• _EXERCISE AIM_: Please copy out the entries below exactly, beginning with the line that contains "Calculations on Sc" and ending with the line that contains "With r2SCAN on HSE06 geometries, we obtain for interstitial", and include nothing outside that span.

• _SUPPLIED MATERIAL_:

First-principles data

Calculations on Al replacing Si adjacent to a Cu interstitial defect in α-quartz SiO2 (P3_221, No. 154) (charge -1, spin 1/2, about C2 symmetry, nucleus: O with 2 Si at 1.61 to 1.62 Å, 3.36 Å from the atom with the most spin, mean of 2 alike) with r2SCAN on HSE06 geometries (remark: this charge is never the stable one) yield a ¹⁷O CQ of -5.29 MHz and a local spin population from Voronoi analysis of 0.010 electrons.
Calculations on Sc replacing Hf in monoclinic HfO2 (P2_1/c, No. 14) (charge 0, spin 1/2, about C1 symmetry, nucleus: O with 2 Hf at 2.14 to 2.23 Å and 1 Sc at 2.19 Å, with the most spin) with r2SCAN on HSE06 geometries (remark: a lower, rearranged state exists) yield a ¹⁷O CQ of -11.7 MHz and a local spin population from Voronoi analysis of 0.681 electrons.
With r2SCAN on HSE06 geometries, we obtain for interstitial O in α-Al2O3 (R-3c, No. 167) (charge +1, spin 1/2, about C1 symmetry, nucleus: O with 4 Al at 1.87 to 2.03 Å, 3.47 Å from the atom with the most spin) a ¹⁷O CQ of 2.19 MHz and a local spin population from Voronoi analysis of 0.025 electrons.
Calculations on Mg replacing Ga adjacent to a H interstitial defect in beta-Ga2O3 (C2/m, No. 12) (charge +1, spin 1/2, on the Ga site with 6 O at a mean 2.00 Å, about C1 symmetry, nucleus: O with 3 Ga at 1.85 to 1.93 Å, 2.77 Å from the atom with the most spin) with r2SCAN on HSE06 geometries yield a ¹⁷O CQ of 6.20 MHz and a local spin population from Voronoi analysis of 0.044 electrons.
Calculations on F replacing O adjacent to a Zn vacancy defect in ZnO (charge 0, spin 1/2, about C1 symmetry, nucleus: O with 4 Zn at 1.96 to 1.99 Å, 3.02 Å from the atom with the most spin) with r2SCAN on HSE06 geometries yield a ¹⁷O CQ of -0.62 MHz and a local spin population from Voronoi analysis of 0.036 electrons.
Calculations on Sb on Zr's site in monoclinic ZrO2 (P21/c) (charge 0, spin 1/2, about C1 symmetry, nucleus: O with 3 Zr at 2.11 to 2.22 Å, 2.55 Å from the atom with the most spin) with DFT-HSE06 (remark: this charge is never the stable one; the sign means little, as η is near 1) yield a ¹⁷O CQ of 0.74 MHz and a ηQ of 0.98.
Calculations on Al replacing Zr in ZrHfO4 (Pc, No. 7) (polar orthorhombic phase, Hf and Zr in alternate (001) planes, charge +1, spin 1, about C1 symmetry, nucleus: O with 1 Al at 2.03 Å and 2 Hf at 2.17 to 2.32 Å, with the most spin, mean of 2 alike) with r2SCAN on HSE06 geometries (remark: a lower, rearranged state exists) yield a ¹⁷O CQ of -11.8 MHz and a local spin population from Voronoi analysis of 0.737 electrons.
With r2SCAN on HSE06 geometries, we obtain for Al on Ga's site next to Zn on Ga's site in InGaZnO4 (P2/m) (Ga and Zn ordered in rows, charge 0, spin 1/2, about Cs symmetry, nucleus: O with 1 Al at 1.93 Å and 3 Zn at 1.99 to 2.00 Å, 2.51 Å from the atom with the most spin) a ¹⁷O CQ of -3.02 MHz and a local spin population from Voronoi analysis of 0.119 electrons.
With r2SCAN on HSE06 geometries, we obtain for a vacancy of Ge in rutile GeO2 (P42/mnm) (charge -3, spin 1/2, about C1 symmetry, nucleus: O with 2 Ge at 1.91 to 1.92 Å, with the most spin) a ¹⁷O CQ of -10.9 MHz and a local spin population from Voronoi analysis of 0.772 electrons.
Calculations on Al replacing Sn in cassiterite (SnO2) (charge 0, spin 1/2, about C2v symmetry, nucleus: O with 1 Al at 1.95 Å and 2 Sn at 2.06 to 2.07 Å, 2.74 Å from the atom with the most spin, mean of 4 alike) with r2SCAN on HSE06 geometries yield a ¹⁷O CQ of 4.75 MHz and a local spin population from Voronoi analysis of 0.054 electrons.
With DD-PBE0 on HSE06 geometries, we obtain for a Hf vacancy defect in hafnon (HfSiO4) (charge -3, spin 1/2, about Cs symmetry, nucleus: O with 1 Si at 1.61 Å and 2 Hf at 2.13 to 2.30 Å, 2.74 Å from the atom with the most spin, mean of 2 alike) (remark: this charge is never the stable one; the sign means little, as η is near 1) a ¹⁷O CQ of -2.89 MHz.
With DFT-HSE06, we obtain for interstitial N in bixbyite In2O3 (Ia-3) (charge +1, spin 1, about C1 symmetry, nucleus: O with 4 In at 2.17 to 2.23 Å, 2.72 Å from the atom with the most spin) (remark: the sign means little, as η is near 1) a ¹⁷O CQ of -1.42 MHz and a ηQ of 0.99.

---

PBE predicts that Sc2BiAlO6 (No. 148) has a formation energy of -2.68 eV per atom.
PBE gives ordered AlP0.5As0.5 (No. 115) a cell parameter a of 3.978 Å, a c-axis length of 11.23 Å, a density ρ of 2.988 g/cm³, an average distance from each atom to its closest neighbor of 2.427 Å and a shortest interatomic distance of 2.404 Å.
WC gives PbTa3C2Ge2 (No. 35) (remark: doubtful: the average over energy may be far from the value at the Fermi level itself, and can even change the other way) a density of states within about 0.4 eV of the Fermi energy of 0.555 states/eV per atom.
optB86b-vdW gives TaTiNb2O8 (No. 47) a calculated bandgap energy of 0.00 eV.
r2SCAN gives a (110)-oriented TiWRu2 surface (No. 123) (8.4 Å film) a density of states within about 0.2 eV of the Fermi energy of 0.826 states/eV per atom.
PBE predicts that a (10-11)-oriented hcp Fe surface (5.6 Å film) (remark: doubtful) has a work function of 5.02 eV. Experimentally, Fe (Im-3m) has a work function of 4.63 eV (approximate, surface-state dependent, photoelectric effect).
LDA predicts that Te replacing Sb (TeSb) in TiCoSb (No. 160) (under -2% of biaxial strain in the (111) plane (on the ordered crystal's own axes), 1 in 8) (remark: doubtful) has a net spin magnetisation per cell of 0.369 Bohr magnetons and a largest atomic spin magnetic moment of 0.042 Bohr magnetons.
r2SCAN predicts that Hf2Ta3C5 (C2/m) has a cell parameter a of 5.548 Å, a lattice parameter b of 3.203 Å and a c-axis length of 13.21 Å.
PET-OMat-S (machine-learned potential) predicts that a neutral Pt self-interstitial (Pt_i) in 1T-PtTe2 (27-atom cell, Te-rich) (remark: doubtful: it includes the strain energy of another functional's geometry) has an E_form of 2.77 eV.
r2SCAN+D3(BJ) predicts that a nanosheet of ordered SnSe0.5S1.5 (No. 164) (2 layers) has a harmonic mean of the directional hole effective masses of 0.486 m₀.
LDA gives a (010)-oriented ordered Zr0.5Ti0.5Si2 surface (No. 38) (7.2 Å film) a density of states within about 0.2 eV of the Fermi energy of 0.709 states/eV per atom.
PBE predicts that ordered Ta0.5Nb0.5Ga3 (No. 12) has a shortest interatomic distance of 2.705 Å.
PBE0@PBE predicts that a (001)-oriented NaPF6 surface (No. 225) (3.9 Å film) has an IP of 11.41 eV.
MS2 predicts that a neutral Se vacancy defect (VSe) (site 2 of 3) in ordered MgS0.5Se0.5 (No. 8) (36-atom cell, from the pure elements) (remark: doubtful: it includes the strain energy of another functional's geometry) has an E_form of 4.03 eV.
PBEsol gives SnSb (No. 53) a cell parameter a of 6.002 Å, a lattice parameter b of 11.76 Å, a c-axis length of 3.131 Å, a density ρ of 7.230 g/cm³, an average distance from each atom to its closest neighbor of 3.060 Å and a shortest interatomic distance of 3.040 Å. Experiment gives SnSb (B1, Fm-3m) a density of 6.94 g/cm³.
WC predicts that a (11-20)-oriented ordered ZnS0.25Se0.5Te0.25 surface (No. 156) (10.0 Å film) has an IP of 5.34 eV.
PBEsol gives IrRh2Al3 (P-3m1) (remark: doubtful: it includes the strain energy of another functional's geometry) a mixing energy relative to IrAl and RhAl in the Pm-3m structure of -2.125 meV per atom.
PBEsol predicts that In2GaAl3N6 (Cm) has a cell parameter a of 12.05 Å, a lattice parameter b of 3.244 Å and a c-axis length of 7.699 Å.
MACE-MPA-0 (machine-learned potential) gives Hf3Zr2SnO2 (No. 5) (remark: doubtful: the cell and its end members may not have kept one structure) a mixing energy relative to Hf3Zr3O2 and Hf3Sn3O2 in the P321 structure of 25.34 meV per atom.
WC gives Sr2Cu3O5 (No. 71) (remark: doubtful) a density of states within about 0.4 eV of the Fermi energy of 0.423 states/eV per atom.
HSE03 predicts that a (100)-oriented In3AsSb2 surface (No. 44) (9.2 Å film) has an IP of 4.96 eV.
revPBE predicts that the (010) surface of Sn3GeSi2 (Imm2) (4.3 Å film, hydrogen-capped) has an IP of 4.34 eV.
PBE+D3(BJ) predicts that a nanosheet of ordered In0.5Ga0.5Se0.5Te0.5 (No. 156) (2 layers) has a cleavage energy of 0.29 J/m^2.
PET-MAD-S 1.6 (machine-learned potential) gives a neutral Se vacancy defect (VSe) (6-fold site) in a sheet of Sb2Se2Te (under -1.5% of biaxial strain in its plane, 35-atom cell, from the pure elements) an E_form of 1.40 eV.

• _SOLUTION TO THE EXERCISE_:
Calculations on Sc replacing Hf in monoclinic HfO2 (P2_1/c, No. 14) (charge 0, spin 1/2, about C1 symmetry, nucleus: O with 2 Hf at 2.14 to 2.23 Å and 1 Sc at 2.19 Å, with the most spin) with r2SCAN on HSE06 geometries (remark: a lower, rearranged state exists) yield a ¹⁷O CQ of -11.7 MHz and a local spin population from Voronoi analysis of 0.681 electrons.
With r2SCAN on HSE06 geometries, we obtain for interstitial O in α-Al2O3 (R-3c, No. 167) (charge +1, spin 1/2, about C1 symmetry, nucleus: O with 4 Al at 1.87 to 2.03 Å, 3.47 Å from the atom with the most spin) a ¹⁷O CQ of 2.19 MHz and a local spin population from Voronoi analysis of 0.025 electrons.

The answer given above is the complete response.